*Prompt*: Please take the records that follow and repeat exactly the lines starting with the line with "Ba$_4$GeSb$_4$ & P4$_2$/nmc" and going on through the line with "Ag4O & Cmcm & ML-DFT-r2SCAN & 15.4 \\".

Stored data entries
[Start of section]
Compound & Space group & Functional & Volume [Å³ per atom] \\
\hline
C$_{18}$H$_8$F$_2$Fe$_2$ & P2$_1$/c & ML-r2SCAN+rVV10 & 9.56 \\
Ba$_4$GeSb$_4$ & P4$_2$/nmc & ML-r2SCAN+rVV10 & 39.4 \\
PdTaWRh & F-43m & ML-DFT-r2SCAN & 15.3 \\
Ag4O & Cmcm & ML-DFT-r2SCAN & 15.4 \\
[End of section]
[Start of section]
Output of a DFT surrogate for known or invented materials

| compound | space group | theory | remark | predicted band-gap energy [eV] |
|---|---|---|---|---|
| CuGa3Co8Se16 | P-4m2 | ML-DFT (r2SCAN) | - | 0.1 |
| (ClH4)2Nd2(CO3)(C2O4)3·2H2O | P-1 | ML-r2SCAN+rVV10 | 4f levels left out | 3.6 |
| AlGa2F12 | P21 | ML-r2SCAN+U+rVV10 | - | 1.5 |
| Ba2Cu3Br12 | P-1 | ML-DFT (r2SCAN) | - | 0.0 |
[End of section]
*Expected answer*:
Ba$_4$GeSb$_4$ & P4$_2$/nmc & ML-r2SCAN+rVV10 & 39.4 \\
PdTaWRh & F-43m & ML-DFT-r2SCAN & 15.3 \\
Ag4O & Cmcm & ML-DFT-r2SCAN & 15.4 \\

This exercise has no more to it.